**Task instructions**
Take the material below and reproduce, word for word, only the lines from the line with "20. α-FeSi$_2$/c-BN(110) stack: ML-r²SCAN" through the line with "function Φ 4.01 eV".

**Data provided**
__________________________________________________

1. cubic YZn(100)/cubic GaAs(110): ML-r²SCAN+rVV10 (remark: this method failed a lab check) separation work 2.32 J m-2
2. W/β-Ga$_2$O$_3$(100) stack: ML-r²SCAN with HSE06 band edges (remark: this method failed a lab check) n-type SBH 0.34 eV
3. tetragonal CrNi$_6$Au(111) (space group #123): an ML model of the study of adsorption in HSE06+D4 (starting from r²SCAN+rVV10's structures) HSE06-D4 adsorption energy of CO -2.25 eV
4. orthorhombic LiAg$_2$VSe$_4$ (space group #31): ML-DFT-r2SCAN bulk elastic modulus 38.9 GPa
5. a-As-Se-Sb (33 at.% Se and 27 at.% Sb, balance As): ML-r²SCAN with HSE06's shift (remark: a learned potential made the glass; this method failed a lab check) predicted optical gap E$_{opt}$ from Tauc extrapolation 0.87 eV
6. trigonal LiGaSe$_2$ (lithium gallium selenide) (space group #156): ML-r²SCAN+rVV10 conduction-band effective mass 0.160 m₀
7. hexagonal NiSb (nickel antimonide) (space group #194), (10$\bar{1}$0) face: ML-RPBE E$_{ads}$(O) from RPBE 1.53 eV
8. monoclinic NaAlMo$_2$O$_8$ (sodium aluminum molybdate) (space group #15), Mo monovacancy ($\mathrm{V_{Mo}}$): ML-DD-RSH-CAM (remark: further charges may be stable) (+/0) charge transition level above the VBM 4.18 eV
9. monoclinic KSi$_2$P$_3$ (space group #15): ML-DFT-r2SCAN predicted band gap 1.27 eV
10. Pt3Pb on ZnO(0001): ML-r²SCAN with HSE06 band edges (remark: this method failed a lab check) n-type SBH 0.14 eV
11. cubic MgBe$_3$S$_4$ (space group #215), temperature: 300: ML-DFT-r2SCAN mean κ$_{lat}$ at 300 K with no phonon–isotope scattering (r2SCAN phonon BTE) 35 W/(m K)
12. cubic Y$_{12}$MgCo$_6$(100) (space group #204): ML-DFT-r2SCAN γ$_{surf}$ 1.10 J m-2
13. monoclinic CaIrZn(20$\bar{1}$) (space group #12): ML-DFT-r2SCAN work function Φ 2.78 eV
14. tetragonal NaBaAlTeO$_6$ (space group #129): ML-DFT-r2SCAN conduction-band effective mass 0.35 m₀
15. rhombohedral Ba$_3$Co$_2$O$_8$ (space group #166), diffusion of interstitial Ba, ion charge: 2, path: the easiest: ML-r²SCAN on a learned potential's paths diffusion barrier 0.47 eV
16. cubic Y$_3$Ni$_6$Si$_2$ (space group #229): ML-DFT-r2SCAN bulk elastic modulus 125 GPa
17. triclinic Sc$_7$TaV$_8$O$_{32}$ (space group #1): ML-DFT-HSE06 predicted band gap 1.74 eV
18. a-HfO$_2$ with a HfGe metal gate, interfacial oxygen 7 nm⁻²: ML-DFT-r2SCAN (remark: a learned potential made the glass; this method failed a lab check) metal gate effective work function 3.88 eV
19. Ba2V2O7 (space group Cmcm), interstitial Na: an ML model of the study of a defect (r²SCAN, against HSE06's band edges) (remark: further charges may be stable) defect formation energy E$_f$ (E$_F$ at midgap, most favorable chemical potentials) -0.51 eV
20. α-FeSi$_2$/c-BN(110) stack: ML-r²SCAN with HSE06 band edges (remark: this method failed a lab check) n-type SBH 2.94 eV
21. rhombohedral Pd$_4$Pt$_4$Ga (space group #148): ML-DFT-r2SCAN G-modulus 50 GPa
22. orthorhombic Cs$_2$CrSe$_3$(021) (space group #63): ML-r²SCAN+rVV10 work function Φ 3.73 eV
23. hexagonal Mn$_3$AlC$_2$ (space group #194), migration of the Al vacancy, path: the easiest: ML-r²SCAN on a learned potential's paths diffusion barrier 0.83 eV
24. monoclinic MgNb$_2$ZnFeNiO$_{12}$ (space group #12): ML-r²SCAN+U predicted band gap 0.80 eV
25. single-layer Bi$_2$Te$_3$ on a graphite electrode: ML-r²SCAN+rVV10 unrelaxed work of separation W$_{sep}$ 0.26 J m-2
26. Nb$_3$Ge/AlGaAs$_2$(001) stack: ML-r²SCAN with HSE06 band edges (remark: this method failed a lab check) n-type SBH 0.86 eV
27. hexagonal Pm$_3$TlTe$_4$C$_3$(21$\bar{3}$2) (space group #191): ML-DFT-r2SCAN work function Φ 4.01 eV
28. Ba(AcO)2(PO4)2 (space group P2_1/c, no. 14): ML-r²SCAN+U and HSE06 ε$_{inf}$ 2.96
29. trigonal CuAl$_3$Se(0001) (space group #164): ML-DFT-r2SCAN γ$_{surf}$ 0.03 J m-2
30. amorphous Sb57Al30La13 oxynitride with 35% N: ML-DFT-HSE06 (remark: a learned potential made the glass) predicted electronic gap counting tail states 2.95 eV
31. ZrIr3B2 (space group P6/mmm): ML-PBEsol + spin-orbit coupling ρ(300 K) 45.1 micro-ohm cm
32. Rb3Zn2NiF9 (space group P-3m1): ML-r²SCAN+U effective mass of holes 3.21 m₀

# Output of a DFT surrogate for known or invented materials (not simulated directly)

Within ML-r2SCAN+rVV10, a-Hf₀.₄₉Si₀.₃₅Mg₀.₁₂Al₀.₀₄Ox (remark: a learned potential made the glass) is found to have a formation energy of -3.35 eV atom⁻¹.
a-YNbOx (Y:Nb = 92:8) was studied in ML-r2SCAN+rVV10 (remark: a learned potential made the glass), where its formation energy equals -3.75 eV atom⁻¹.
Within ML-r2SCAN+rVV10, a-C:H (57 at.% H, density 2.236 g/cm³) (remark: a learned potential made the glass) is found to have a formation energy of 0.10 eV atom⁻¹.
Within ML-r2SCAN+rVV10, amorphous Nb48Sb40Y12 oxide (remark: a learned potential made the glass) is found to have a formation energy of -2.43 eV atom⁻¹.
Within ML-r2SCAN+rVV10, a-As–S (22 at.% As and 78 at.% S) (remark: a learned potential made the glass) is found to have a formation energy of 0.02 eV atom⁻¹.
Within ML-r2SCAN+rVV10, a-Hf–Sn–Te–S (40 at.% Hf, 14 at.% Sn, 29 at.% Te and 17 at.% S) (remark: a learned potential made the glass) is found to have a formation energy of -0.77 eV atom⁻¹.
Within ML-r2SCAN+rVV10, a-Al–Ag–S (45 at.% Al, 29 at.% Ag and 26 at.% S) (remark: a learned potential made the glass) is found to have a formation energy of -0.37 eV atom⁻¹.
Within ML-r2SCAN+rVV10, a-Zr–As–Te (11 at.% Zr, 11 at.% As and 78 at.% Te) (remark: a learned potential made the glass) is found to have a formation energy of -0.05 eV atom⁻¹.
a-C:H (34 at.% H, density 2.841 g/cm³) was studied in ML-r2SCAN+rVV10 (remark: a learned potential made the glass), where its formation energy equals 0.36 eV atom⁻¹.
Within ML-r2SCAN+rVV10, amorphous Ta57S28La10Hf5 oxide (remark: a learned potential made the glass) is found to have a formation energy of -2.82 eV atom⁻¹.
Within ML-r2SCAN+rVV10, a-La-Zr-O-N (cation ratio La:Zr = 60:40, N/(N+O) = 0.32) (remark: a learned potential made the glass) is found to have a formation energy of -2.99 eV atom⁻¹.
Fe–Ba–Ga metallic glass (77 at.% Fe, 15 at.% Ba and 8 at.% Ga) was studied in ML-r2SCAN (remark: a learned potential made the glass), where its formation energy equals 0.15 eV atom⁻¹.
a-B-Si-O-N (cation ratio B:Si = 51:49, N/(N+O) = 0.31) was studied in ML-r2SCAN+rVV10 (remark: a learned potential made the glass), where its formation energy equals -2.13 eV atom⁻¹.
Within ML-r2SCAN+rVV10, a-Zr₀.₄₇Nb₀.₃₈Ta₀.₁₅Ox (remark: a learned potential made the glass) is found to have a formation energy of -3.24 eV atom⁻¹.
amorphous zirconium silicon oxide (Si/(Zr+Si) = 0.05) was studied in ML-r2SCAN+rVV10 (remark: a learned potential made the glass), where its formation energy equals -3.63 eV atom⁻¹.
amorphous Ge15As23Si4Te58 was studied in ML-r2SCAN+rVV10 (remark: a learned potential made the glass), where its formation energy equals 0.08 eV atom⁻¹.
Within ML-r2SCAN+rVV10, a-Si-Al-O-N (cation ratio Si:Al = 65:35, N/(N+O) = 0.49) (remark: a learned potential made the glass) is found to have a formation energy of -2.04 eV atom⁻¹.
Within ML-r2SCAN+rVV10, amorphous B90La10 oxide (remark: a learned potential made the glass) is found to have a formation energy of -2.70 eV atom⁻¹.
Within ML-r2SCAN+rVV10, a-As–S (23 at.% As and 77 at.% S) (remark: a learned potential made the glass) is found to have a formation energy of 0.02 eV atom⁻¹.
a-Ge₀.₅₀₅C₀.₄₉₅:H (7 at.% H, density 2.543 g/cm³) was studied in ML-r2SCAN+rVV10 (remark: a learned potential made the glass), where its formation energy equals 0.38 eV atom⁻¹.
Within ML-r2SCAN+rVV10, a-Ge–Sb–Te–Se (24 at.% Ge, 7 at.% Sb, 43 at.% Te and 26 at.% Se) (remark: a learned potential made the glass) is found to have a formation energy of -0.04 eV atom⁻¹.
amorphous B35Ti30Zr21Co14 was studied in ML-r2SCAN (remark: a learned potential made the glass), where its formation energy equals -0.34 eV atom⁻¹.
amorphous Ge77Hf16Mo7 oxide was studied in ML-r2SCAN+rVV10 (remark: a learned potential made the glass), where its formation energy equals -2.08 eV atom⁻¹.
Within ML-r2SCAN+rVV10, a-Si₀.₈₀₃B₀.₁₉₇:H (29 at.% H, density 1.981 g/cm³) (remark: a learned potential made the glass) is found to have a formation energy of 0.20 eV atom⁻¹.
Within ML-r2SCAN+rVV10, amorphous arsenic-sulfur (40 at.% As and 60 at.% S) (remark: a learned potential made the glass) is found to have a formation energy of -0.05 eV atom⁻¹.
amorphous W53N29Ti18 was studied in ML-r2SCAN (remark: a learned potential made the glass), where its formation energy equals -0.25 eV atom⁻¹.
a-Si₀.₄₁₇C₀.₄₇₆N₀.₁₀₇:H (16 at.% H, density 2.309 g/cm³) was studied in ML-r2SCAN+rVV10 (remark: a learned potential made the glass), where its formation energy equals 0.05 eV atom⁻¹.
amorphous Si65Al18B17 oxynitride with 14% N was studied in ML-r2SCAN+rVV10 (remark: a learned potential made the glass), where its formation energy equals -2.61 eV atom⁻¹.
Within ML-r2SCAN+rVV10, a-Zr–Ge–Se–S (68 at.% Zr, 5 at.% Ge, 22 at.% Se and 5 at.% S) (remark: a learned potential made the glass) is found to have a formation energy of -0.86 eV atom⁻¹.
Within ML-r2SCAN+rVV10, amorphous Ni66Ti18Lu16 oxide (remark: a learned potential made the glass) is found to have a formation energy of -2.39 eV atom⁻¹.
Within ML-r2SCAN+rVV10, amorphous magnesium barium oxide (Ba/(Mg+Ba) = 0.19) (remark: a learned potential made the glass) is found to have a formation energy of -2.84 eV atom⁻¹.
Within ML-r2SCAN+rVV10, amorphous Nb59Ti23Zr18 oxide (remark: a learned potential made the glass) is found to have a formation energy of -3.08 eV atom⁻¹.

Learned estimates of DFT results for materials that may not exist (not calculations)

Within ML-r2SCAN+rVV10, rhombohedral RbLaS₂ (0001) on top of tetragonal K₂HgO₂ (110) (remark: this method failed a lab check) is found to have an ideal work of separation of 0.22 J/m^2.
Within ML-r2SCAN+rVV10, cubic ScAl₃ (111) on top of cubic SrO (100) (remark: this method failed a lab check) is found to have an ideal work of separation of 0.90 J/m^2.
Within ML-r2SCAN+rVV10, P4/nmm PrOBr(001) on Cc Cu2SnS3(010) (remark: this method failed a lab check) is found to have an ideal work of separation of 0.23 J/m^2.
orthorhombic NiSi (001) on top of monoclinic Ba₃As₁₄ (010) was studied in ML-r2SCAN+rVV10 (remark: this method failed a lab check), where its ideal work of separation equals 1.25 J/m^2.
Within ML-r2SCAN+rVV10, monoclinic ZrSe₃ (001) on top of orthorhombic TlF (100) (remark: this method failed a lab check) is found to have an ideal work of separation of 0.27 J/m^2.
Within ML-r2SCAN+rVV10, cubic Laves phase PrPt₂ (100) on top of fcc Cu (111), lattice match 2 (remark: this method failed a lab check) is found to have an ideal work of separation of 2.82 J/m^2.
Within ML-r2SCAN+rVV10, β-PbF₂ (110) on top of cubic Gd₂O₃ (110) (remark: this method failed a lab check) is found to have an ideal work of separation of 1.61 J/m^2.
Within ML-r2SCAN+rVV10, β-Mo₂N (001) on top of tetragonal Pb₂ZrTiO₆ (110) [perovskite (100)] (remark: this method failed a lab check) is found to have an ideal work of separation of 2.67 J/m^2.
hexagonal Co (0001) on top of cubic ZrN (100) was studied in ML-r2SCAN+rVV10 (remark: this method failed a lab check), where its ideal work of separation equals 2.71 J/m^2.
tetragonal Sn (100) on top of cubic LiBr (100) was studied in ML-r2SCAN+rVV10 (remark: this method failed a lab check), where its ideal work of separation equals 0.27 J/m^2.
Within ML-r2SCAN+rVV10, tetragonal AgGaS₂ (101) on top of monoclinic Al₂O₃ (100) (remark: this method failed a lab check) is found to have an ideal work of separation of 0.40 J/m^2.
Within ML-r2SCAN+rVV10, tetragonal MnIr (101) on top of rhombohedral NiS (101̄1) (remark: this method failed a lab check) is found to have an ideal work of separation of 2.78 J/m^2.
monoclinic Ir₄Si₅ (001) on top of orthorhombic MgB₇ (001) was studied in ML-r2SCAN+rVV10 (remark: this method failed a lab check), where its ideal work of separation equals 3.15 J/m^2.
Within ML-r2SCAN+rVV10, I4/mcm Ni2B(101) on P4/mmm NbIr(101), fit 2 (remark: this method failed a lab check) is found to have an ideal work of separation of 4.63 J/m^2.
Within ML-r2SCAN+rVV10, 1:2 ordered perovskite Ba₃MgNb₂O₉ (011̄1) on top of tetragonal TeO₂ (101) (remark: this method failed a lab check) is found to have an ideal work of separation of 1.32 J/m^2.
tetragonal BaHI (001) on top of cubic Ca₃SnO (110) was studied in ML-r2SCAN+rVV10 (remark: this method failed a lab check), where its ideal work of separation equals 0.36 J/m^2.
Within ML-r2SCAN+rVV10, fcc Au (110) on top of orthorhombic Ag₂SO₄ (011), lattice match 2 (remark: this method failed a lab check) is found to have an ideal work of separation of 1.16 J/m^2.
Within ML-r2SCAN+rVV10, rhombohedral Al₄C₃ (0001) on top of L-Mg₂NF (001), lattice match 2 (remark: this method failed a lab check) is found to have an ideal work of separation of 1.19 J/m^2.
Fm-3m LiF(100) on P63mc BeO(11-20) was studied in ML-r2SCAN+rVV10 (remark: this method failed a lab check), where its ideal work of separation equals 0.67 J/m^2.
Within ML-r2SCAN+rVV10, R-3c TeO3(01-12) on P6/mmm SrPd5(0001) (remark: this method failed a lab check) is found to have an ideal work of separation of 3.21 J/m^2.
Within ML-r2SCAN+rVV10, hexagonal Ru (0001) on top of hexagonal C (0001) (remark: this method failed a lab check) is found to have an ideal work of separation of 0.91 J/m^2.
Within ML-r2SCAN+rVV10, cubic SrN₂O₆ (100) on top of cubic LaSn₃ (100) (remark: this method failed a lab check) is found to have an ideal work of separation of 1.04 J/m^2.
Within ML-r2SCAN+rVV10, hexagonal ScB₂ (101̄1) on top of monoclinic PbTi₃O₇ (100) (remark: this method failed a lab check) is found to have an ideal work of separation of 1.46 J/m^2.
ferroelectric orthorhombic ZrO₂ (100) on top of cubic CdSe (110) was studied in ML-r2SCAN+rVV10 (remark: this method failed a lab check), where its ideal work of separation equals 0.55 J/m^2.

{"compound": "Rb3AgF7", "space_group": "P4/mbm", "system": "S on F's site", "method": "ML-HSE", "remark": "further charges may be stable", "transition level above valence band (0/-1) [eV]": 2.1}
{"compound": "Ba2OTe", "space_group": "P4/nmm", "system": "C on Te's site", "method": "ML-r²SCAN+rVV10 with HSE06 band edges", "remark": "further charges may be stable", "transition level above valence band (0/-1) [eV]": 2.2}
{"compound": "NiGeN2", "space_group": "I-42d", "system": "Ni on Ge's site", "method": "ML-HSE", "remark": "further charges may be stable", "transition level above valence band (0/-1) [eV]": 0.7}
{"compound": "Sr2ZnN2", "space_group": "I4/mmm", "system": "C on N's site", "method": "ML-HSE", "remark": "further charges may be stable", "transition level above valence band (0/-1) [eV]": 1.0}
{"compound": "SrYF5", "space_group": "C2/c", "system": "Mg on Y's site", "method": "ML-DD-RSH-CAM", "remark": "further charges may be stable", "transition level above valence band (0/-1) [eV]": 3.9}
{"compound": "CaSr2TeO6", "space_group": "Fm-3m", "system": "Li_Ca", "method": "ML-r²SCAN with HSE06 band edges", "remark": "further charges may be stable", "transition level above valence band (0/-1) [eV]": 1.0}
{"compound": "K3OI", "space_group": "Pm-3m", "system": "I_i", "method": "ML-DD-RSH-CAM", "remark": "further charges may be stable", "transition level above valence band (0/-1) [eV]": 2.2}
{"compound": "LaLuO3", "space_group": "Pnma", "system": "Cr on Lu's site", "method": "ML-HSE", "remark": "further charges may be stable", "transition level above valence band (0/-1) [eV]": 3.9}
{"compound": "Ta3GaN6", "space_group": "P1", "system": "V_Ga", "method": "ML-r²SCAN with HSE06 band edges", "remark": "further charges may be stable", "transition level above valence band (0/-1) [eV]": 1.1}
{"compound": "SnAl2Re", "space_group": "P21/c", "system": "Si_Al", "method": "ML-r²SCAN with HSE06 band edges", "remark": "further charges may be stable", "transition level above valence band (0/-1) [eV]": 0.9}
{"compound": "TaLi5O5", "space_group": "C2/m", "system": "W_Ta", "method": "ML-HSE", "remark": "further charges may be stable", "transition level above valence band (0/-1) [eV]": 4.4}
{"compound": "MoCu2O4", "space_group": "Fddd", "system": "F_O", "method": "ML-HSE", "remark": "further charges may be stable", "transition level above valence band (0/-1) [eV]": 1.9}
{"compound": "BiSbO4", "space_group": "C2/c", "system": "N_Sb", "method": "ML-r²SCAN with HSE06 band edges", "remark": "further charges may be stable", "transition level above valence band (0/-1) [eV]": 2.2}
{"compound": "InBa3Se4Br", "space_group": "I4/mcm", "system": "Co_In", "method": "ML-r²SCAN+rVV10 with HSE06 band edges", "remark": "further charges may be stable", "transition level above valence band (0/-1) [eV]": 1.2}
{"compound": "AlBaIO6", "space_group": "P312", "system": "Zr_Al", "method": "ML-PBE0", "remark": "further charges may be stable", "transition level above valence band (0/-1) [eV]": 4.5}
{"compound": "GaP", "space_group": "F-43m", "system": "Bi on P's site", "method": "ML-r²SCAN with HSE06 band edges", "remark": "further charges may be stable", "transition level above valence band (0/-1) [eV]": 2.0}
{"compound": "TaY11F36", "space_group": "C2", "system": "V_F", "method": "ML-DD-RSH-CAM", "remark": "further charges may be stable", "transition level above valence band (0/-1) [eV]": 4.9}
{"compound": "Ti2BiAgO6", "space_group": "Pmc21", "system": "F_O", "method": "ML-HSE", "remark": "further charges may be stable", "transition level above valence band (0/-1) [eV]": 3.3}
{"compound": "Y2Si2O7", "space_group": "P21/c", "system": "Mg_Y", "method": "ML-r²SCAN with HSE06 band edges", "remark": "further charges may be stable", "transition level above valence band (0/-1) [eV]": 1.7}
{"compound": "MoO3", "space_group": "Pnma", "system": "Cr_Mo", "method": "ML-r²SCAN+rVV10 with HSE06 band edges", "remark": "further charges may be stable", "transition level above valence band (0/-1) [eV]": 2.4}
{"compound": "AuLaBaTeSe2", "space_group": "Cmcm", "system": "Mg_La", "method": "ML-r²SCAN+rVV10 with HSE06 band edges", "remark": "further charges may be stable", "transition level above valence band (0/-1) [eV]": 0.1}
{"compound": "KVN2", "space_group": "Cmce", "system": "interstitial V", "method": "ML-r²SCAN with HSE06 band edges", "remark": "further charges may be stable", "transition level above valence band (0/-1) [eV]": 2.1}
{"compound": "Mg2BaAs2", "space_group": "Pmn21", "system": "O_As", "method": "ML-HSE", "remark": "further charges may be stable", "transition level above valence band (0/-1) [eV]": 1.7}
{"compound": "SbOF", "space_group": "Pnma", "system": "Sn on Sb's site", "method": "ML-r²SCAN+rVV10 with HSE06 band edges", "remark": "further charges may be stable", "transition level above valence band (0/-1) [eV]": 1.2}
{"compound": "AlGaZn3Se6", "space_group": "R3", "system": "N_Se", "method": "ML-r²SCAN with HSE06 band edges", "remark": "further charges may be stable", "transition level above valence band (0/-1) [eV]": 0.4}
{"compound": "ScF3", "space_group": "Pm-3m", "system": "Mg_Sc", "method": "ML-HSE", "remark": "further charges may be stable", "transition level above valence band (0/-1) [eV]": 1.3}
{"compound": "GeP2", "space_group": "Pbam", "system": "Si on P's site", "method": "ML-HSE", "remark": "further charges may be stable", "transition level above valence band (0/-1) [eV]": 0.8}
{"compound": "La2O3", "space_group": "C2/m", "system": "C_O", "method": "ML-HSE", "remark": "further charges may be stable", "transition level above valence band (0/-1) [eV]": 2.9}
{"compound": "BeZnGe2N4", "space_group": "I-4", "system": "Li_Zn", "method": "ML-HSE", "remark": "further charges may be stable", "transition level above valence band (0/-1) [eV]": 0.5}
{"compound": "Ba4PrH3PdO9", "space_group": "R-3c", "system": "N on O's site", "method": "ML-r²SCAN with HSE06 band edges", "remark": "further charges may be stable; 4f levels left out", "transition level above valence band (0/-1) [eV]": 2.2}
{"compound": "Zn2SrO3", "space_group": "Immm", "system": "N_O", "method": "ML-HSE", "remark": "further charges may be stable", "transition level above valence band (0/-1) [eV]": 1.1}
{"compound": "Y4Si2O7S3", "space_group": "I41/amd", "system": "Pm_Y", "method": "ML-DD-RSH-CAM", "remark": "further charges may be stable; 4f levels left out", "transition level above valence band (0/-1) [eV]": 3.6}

__________________________________________________

**Task solution**
20. α-FeSi$_2$/c-BN(110) stack: ML-r²SCAN with HSE06 band edges (remark: this method failed a lab check) n-type SBH 2.94 eV
21. rhombohedral Pd$_4$Pt$_4$Ga (space group #148): ML-DFT-r2SCAN G-modulus 50 GPa
22. orthorhombic Cs$_2$CrSe$_3$(021) (space group #63): ML-r²SCAN+rVV10 work function Φ 3.73 eV
23. hexagonal Mn$_3$AlC$_2$ (space group #194), migration of the Al vacancy, path: the easiest: ML-r²SCAN on a learned potential's paths diffusion barrier 0.83 eV
24. monoclinic MgNb$_2$ZnFeNiO$_{12}$ (space group #12): ML-r²SCAN+U predicted band gap 0.80 eV
25. single-layer Bi$_2$Te$_3$ on a graphite electrode: ML-r²SCAN+rVV10 unrelaxed work of separation W$_{sep}$ 0.26 J m-2
26. Nb$_3$Ge/AlGaAs$_2$(001) stack: ML-r²SCAN with HSE06 band edges (remark: this method failed a lab check) n-type SBH 0.86 eV
27. hexagonal Pm$_3$TlTe$_4$C$_3$(21$\bar{3}$2) (space group #191): ML-DFT-r2SCAN work function Φ 4.01 eV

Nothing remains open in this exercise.